## EXERCISE BRIEF
A faithful transcription of all lines below is the expected answer.

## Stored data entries
>>>
# Surrogate-model predictions

According to ML-r2SCAN+rVV10, hexagonal molybdenum ditelluride (0001) with a zirconium ditelluride (0001) overlayer (remark: this method failed a lab check) has a W_sep of 0.3 J/m^2.
At the ML-r2SCAN+rVV10 level, Ba2TiSi2O8 (110) with a titanium(III) oxide (01-12) overlayer (remark: this method failed a lab check) shows a W_sep of 1.4 J/m^2.
According to ML-r2SCAN+rVV10, SrMg2As2 (0001) with a diyttrium carbide (0001) overlayer, lattice match 2 (remark: this method failed a lab check) has a W_sep of 1.2 J/m^2.
According to ML-r2SCAN+rVV10, thulium (0001) with a hafnium disulfide (0001) overlayer (remark: this method failed a lab check) has a W_sep of 2.3 J/m^2.
At the ML-r2SCAN+rVV10 level, dicalcium stannide (001) with a copper indium diselenide (110) overlayer (remark: this method failed a lab check) shows a W_sep of 1.3 J/m^2.
According to ML-r2SCAN+rVV10, zinc silicate (21-31) with a scandium trialuminide (111) overlayer (remark: this method failed a lab check) has a W_sep of 1.7 J/m^2.
According to ML-r2SCAN+rVV10, lead sulfide (110) with a ruthenium aluminide (100) overlayer, lattice match 3 (remark: this method failed a lab check) has a W_sep of 3.0 J/m^2.
According to ML-r2SCAN+rVV10, gallium arsenide (100) with a hafnium digermanide (010) overlayer, lattice match 2 (remark: this method failed a lab check) has a W_sep of 2.1 J/m^2.
At the ML-r2SCAN+rVV10 level, boron (10-11) with a beryllium diphosphide (11-1) overlayer (remark: this method failed a lab check) shows a W_sep of 2.6 J/m^2.
At the ML-r2SCAN+rVV10 level, P21/c Ba2TiO4(10-1) on Pmc21 ScAlN2(010) [wurtzite (10-10)] (remark: this method failed a lab check) shows a W_sep of 1.6 J/m^2.
According to ML-r2SCAN+rVV10, P4/mbm Mo3B2(110) on Fd-3m YRh2(111) (remark: this method failed a lab check) has a W_sep of 4.4 J/m^2.
At the ML-r2SCAN+rVV10 level, hafnium carbide (100) with a magnesium (10-10) overlayer (remark: this method failed a lab check) shows a W_sep of 1.7 J/m^2.
According to ML-r2SCAN+rVV10, titanium diboride (10-11) with a tantalum tetratelluride (100) overlayer (remark: this method failed a lab check) has a W_sep of 1.1 J/m^2.
At the ML-r2SCAN+rVV10 level, R-3m LiPb(11-20) on P21/c HfO2(11-1) (remark: this method failed a lab check) shows a W_sep of 0.9 J/m^2.
At the ML-r2SCAN+rVV10 level, magnesium antimonate (101) with a PtCoO2 (01-12) overlayer (remark: this method failed a lab check) shows a W_sep of 1.4 J/m^2.
According to ML-r2SCAN+rVV10, hexagonal molybdenum ditelluride (0001) with a barium stannate (110) overlayer (remark: this method failed a lab check) has a W_sep of 0.4 J/m^2.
<<<
## WRITTEN SOLUTION
# Surrogate-model predictions

According to ML-r2SCAN+rVV10, hexagonal molybdenum ditelluride (0001) with a zirconium ditelluride (0001) overlayer (remark: this method failed a lab check) has a W_sep of 0.3 J/m^2.
At the ML-r2SCAN+rVV10 level, Ba2TiSi2O8 (110) with a titanium(III) oxide (01-12) overlayer (remark: this method failed a lab check) shows a W_sep of 1.4 J/m^2.
According to ML-r2SCAN+rVV10, SrMg2As2 (0001) with a diyttrium carbide (0001) overlayer, lattice match 2 (remark: this method failed a lab check) has a W_sep of 1.2 J/m^2.
According to ML-r2SCAN+rVV10, thulium (0001) with a hafnium disulfide (0001) overlayer (remark: this method failed a lab check) has a W_sep of 2.3 J/m^2.
At the ML-r2SCAN+rVV10 level, dicalcium stannide (001) with a copper indium diselenide (110) overlayer (remark: this method failed a lab check) shows a W_sep of 1.3 J/m^2.
According to ML-r2SCAN+rVV10, zinc silicate (21-31) with a scandium trialuminide (111) overlayer (remark: this method failed a lab check) has a W_sep of 1.7 J/m^2.
According to ML-r2SCAN+rVV10, lead sulfide (110) with a ruthenium aluminide (100) overlayer, lattice match 3 (remark: this method failed a lab check) has a W_sep of 3.0 J/m^2.
According to ML-r2SCAN+rVV10, gallium arsenide (100) with a hafnium digermanide (010) overlayer, lattice match 2 (remark: this method failed a lab check) has a W_sep of 2.1 J/m^2.
At the ML-r2SCAN+rVV10 level, boron (10-11) with a beryllium diphosphide (11-1) overlayer (remark: this method failed a lab check) shows a W_sep of 2.6 J/m^2.
At the ML-r2SCAN+rVV10 level, P21/c Ba2TiO4(10-1) on Pmc21 ScAlN2(010) [wurtzite (10-10)] (remark: this method failed a lab check) shows a W_sep of 1.6 J/m^2.
According to ML-r2SCAN+rVV10, P4/mbm Mo3B2(110) on Fd-3m YRh2(111) (remark: this method failed a lab check) has a W_sep of 4.4 J/m^2.
At the ML-r2SCAN+rVV10 level, hafnium carbide (100) with a magnesium (10-10) overlayer (remark: this method failed a lab check) shows a W_sep of 1.7 J/m^2.
According to ML-r2SCAN+rVV10, titanium diboride (10-11) with a tantalum tetratelluride (100) overlayer (remark: this method failed a lab check) has a W_sep of 1.1 J/m^2.
At the ML-r2SCAN+rVV10 level, R-3m LiPb(11-20) on P21/c HfO2(11-1) (remark: this method failed a lab check) shows a W_sep of 0.9 J/m^2.
At the ML-r2SCAN+rVV10 level, magnesium antimonate (101) with a PtCoO2 (01-12) overlayer (remark: this method failed a lab check) shows a W_sep of 1.4 J/m^2.
According to ML-r2SCAN+rVV10, hexagonal molybdenum ditelluride (0001) with a barium stannate (110) overlayer (remark: this method failed a lab check) has a W_sep of 0.4 J/m^2.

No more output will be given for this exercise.